REQUIRED ACTION: The reply has to be a number alone, equal to how many lines in the entries below hold the string "negative".

====

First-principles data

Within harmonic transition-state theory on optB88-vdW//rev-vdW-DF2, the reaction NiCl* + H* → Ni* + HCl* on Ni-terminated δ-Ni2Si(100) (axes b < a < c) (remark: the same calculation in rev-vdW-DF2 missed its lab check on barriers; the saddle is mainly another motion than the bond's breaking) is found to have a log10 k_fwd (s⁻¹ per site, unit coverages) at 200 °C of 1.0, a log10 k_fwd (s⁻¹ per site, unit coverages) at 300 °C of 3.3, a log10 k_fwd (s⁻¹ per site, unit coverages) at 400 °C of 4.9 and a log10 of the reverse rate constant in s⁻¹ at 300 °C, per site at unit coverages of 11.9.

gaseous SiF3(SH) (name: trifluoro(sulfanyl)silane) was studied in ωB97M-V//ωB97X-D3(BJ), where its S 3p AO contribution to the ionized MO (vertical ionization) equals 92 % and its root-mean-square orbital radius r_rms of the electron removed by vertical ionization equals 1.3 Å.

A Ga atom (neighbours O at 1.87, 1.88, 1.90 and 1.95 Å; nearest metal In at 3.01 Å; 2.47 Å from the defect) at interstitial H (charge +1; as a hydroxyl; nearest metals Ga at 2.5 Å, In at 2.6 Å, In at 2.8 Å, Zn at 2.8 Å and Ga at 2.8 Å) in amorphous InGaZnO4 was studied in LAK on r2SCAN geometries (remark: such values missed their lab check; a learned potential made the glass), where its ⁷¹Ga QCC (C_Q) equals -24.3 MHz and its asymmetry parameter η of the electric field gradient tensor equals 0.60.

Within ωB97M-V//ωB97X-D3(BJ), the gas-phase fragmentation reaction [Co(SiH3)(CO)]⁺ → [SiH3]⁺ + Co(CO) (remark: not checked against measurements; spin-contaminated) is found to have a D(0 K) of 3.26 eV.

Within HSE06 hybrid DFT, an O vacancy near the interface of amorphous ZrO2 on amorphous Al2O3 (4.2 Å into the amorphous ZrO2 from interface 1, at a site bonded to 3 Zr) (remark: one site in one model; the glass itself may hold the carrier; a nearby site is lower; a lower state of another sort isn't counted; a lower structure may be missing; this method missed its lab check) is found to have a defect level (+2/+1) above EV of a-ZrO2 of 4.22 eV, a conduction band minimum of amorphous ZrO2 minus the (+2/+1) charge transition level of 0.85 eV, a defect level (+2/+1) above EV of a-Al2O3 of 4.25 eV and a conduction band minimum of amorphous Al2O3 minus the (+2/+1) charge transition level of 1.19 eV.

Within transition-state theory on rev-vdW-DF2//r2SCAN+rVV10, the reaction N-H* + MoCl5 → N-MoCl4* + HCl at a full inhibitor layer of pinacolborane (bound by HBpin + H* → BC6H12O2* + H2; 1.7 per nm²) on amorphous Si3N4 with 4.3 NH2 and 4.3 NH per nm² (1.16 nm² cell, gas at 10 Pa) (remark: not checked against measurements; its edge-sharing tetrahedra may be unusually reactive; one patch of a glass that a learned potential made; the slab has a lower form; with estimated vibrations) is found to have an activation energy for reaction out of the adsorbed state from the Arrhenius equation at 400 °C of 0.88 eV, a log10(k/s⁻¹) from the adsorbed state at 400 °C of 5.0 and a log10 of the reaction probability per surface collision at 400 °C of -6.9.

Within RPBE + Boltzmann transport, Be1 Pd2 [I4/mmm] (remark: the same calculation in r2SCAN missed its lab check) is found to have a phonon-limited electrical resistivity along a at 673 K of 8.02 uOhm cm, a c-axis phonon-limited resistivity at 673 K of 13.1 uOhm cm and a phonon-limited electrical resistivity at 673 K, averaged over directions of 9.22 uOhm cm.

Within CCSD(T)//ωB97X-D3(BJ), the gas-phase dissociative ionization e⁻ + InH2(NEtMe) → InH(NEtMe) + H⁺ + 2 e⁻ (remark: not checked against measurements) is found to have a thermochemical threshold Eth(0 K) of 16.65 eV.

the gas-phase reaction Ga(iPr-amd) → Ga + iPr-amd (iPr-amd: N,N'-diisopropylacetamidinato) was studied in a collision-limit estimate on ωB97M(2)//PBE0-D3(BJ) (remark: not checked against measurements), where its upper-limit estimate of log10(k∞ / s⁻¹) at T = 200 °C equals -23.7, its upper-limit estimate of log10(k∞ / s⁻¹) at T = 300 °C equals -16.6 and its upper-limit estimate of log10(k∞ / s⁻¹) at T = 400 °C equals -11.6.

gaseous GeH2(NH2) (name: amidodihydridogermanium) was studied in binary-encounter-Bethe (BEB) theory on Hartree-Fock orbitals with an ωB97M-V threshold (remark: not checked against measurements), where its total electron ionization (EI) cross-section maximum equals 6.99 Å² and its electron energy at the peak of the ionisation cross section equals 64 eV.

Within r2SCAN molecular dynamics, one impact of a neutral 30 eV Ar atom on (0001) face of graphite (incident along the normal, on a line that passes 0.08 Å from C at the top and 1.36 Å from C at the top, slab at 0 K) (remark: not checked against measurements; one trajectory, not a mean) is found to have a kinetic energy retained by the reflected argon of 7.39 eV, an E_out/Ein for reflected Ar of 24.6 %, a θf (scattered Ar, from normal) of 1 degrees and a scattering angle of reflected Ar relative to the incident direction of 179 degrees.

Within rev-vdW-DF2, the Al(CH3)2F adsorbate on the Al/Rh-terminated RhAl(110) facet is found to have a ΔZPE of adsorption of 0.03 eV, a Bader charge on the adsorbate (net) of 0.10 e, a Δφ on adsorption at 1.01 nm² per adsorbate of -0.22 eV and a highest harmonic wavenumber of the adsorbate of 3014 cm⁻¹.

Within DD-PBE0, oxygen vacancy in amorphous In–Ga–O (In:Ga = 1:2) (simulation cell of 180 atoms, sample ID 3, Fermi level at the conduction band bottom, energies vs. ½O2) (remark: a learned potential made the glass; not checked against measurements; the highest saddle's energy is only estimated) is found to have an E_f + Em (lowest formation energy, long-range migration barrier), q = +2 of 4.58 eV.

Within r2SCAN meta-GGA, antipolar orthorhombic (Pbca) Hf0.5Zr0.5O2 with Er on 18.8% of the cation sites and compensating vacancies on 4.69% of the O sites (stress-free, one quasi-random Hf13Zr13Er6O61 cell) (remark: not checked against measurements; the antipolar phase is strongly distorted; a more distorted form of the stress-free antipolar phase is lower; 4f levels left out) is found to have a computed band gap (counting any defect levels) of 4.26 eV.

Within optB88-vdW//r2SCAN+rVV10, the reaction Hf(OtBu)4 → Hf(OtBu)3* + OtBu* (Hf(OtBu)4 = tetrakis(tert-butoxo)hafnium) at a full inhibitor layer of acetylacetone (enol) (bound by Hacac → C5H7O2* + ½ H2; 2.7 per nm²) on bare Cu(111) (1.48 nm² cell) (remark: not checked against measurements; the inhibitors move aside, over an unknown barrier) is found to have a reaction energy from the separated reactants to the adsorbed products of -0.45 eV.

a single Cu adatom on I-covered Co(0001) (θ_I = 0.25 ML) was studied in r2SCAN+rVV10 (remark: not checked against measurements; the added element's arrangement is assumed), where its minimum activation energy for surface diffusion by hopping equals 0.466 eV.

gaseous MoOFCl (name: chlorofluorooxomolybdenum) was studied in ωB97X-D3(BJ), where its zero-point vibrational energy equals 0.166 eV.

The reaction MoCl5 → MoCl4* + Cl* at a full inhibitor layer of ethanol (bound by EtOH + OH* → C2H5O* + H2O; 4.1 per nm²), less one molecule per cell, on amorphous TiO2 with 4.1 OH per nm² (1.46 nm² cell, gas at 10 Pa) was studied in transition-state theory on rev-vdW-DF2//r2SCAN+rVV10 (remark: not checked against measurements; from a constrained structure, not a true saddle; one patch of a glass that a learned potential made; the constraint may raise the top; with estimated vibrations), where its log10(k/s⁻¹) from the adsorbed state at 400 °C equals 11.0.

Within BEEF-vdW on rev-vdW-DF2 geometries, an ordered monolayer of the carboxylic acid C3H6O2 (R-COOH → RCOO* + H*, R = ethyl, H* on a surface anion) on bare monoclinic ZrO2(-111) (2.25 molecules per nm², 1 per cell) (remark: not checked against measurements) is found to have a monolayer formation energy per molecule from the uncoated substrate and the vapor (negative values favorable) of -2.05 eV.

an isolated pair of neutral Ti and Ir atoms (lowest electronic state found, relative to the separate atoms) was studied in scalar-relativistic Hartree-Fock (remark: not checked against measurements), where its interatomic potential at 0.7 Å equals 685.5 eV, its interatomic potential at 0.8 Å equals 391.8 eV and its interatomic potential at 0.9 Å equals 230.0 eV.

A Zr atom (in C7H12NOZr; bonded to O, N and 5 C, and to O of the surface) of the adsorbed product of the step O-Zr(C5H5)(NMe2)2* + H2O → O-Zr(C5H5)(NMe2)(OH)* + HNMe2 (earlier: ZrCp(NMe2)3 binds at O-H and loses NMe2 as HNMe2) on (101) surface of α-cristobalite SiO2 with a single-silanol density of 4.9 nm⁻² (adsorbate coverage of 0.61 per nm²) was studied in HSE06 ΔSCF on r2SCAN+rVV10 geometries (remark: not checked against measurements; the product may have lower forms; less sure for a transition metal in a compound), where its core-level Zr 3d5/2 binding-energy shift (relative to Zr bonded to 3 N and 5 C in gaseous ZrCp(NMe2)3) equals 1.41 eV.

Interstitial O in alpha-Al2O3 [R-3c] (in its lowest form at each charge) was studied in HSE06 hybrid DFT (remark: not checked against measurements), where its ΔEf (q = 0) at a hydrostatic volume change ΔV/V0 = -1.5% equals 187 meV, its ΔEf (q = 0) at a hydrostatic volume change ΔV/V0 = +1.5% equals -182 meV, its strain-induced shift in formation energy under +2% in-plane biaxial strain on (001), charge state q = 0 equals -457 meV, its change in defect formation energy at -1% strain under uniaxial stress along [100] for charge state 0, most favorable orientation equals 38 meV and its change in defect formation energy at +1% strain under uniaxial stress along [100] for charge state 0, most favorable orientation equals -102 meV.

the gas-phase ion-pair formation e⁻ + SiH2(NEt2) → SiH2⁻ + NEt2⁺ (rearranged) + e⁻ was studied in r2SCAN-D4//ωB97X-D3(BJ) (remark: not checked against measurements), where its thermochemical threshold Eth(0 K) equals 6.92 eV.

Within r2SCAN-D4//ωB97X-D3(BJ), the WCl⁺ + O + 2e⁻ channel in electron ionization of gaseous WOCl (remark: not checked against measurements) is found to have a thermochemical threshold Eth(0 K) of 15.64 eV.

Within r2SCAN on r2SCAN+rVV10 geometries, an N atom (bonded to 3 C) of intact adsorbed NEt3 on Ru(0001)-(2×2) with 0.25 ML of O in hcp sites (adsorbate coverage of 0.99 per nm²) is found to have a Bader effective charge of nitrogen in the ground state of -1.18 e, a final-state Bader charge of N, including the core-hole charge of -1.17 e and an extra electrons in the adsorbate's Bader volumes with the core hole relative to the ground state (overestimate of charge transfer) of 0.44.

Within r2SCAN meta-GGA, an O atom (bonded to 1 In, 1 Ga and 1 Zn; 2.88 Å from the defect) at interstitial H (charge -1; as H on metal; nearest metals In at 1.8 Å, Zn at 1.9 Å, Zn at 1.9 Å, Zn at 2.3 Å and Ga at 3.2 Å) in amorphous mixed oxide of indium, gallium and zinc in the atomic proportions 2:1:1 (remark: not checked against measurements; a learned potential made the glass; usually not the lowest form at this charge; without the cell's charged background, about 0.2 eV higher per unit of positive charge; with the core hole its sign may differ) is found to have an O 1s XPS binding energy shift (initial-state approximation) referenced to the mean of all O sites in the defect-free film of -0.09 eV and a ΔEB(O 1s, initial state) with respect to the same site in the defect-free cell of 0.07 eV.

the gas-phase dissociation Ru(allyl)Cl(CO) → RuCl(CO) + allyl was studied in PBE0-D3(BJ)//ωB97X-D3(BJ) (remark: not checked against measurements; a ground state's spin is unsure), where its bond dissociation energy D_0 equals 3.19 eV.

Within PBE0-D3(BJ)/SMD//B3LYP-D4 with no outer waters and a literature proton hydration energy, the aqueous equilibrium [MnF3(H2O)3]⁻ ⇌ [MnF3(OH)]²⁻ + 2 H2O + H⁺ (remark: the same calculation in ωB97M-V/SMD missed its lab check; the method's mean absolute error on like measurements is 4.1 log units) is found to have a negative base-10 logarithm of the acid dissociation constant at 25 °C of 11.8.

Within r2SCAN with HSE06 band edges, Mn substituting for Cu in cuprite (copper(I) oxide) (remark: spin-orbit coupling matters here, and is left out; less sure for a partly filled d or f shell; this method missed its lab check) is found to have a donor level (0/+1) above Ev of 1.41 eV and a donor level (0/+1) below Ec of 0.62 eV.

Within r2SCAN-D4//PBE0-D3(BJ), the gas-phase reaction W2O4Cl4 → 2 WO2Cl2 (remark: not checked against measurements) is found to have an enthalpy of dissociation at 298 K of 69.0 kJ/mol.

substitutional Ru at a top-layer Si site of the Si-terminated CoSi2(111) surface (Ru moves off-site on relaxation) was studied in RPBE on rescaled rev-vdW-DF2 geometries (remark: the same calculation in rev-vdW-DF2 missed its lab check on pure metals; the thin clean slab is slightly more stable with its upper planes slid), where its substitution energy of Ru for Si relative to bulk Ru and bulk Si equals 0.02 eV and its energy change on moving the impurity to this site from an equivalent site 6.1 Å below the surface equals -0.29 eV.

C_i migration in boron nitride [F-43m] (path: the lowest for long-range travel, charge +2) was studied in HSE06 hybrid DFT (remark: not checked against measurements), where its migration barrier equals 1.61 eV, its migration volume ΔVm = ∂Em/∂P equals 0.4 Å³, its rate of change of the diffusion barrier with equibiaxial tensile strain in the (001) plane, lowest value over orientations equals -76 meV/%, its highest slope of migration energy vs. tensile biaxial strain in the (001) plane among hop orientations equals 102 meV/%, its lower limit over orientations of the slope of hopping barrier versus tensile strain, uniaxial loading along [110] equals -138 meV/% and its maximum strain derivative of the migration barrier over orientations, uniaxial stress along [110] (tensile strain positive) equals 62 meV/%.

====

OUTPUT FOR THIS TASK: 2